| Task |
The records should be restated exactly from their first line through the line with "trigonal O6Pt2Sr in" in it.

Records shown below:

Simulation summary

orthorhombic FeO4P in Pna2_1; r2SCAN+U; nearest-neighbour P–O distance: 1.53 Å; nearest-neighbour Fe–O distance: 1.86 Å
rhombohedral OY in R-3m; r2SCAN; √⟨u²⟩ per Cartesian component for Y at 298 K: 0.074 Å; √⟨u²⟩ per Cartesian component for O at 298 K: 0.081 Å
monoclinic Ca2MnO6Sb in P2_1/m, temperature: 300 K; r2SCAN+U; frequency at which the normalised accumulated lattice thermal conductivity for 100 nm crystallites reaches 50%: 87 1/cm; frequency at which the normalised accumulated lattice thermal conductivity for 100 nm crystallites reaches 90%: 330 1/cm
monoclinic Ga4MnS8Zn in C2; r2SCAN; c_v at 298 K: 0.474 kJ/(kg K)
trigonal O6Pt2Sr in P-31m; r2SCAN; √⟨u²⟩ per Cartesian component for Sr at 298 K: 0.096 Å; √⟨u²⟩ per Cartesian component for Pt at 298 K: 0.076 Å; √⟨u²⟩ per Cartesian component for O at 298 K: 0.102 Å
scheelite-type AsO4Pr, electron transport; HSE06; thermopower S with 1e+18 carriers/cm³ at 600 K: -715 uV/K; thermopower S with 1e+19 carriers/cm³ at 600 K: -517 uV/K; thermopower S with 1e+20 carriers/cm³ at 600 K: -325 uV/K; thermopower S with 1e+21 carriers/cm³ at 600 K: -150 uV/K
triclinic F6PtRh in P-1, temperature: 300 K; r2SCAN; frequency at which the normalised accumulated lattice thermal conductivity for 100 nm crystallites reaches 50%: 76 1/cm; frequency at which the normalised accumulated lattice thermal conductivity for 100 nm crystallites reaches 90%: 174 1/cm
tetragonal Cu2O4Zn in I4_1/amd; r2SCAN; maximum phonon frequency: 723 1/cm; highest LO phonon frequency at Γ: 707 1/cm; phonon band centre: 372 1/cm; Debye temperature θ_D from the average phonon frequency: 714 K; largest gap in the phonon spectrum: 50 1/cm; zero-point energy: 69.3 meV/atom
beta-B4HgO7; r2SCAN; average on-site IFC (Hg): 85 N/m; average on-site IFC (B): 499 N/m; average on-site IFC (O): 419 N/m
Hg2GeSe4 in I-4; r2SCAN+rVV10 and r2SCAN; highest thickness-shear piezoelectric coupling K²: 4.7 %; thin-film piezo coefficient e31f (max.): 0.41 C/m²; maximum energy harvesting figure of merit: 1.2 GPa
NiRhNbO6 in P42nm; r2SCAN+U and HSE06; elastic stiffness constant C11: 242 GPa; elastic stiffness constant C12: 171 GPa; elastic stiffness constant C13: 154 GPa; elastic stiffness constant C33: 347 GPa; elastic stiffness constant C44: 96.5 GPa; elastic stiffness constant C66: 185 GPa
tetragonal Al2Au2Th in P4/nmm; r2SCAN; nearest-neighbour Au–Al distance: 2.50 Å; nearest-neighbour Th–Al distance: 3.34 Å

Computed values

At the HSE06 defect energies with PBEsol corrections level, Cu2O containing 10^18 Na atoms/cm³, grown at 880 °C and anion richness 0.5 (0 = anion-poor, 1 = anion-rich) shows an acceptor energy level of 0.145 eV and a log₁₀ of the charge carried by compensating defects in e per cm³ of 13.92.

End of Records shown.

| Expected answer |
Simulation summary

orthorhombic FeO4P in Pna2_1; r2SCAN+U; nearest-neighbour P–O distance: 1.53 Å; nearest-neighbour Fe–O distance: 1.86 Å
rhombohedral OY in R-3m; r2SCAN; √⟨u²⟩ per Cartesian component for Y at 298 K: 0.074 Å; √⟨u²⟩ per Cartesian component for O at 298 K: 0.081 Å
monoclinic Ca2MnO6Sb in P2_1/m, temperature: 300 K; r2SCAN+U; frequency at which the normalised accumulated lattice thermal conductivity for 100 nm crystallites reaches 50%: 87 1/cm; frequency at which the normalised accumulated lattice thermal conductivity for 100 nm crystallites reaches 90%: 330 1/cm
monoclinic Ga4MnS8Zn in C2; r2SCAN; c_v at 298 K: 0.474 kJ/(kg K)
trigonal O6Pt2Sr in P-31m; r2SCAN; √⟨u²⟩ per Cartesian component for Sr at 298 K: 0.096 Å; √⟨u²⟩ per Cartesian component for Pt at 298 K: 0.076 Å; √⟨u²⟩ per Cartesian component for O at 298 K: 0.102 Å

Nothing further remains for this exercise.